_Assigned task:_
Copy each line of the material in which the word "estimates" appears.

_Entries supplied:_
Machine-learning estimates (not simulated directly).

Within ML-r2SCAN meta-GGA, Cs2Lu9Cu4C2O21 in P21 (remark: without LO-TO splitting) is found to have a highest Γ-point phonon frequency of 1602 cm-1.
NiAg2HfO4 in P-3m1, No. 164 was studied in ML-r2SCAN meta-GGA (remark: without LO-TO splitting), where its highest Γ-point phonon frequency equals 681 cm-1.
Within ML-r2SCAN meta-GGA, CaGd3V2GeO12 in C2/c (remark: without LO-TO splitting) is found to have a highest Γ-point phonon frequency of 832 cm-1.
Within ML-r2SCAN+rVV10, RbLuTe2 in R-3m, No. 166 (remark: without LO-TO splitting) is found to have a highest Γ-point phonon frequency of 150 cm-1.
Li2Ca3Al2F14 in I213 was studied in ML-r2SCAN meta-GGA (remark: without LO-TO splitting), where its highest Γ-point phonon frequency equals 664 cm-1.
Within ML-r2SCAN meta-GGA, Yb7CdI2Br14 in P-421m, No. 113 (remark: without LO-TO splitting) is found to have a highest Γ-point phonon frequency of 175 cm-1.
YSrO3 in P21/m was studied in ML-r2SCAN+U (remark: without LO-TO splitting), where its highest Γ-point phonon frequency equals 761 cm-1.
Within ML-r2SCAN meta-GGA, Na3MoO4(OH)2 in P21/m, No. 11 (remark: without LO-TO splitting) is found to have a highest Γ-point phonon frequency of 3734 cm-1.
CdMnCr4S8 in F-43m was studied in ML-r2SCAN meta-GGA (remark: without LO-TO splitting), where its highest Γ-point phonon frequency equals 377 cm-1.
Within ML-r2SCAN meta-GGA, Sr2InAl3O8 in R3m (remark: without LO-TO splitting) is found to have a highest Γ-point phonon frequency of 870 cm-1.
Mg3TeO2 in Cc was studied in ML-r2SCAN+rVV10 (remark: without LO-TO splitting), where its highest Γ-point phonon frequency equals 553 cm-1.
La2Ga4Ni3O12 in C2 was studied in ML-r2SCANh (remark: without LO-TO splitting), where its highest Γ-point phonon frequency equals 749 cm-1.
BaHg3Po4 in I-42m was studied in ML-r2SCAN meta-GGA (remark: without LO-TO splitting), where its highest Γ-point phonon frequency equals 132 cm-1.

...

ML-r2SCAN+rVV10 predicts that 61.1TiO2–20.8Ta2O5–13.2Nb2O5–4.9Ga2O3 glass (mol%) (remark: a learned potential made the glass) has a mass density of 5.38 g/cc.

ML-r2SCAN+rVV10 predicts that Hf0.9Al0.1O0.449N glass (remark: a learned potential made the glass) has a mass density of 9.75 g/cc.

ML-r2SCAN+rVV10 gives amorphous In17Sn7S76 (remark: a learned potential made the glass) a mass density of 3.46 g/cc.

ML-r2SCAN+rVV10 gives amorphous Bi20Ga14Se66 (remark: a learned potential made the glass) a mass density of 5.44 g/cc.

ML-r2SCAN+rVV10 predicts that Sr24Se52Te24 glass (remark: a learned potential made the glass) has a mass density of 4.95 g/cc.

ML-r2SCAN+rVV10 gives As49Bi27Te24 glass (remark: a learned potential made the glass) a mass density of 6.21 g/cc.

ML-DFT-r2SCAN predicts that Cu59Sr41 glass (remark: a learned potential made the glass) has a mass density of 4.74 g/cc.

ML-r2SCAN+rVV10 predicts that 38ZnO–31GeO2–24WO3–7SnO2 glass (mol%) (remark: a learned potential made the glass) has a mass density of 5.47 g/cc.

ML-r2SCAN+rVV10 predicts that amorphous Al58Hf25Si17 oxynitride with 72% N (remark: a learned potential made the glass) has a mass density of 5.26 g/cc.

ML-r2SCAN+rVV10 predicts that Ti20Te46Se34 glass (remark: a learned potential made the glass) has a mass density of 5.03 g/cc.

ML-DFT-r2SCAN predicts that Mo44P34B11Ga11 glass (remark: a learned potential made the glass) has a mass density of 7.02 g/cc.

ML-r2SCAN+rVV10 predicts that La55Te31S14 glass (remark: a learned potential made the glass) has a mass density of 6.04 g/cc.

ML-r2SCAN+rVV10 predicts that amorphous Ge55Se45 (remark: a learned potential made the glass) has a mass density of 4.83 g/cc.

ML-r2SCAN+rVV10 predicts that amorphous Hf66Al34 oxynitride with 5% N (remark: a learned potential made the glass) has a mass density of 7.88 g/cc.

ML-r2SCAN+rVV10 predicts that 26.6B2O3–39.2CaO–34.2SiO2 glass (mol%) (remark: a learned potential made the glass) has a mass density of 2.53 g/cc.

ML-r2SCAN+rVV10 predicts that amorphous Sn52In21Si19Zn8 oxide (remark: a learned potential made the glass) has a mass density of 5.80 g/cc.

==

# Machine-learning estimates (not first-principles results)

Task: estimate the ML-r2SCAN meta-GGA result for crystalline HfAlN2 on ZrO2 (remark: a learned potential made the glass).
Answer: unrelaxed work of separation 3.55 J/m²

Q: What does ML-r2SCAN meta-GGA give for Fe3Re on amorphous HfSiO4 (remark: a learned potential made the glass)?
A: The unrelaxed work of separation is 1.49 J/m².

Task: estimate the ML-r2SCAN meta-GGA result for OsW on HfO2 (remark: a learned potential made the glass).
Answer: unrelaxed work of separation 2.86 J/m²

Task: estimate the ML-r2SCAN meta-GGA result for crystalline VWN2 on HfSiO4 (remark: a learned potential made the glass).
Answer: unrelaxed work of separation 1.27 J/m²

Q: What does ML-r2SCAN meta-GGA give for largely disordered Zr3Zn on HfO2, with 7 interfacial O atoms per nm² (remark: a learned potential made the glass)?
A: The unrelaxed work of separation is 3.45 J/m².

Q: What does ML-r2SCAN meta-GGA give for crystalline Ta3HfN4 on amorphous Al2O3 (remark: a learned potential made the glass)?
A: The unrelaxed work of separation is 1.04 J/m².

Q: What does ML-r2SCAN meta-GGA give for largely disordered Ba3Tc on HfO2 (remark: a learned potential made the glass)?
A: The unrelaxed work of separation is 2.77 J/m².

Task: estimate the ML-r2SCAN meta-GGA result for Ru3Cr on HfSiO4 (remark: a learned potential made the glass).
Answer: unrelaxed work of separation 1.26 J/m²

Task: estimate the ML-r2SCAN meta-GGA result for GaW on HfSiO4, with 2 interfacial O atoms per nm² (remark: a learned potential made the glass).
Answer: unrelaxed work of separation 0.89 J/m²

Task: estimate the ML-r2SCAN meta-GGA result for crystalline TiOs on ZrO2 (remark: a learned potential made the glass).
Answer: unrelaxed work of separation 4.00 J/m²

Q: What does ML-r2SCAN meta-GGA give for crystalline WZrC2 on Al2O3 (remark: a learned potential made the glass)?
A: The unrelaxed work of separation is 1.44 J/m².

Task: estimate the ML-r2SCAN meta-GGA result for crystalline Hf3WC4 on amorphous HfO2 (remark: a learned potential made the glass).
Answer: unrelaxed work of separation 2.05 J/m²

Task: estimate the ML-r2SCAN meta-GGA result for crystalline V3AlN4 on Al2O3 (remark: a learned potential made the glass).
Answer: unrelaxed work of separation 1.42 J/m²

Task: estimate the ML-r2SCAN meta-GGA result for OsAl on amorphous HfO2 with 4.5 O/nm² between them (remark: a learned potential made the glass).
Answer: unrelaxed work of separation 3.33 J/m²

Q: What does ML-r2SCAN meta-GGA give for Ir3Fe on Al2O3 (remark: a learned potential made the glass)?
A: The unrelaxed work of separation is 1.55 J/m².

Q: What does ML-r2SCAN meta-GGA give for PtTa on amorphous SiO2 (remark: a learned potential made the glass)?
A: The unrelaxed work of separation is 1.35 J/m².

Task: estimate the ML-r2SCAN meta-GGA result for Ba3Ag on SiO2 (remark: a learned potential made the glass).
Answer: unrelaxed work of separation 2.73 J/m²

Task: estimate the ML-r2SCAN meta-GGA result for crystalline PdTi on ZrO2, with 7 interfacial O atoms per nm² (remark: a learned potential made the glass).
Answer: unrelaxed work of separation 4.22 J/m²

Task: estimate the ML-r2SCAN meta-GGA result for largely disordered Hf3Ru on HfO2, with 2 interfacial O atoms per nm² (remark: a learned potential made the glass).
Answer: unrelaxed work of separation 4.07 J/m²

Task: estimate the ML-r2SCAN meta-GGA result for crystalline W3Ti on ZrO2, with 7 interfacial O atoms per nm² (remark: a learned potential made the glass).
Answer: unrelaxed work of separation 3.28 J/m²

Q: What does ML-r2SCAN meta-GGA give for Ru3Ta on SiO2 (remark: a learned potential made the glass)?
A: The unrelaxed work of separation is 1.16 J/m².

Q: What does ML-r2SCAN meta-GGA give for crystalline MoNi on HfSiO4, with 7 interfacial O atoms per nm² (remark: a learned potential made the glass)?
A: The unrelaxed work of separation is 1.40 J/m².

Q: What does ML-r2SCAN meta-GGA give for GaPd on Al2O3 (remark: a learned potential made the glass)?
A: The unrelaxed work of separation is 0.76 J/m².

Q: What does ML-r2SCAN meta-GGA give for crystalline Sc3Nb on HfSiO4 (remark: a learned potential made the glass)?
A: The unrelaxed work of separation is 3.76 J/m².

_Written solution:_
Machine-learning estimates (not simulated directly).
# Machine-learning estimates (not first-principles results)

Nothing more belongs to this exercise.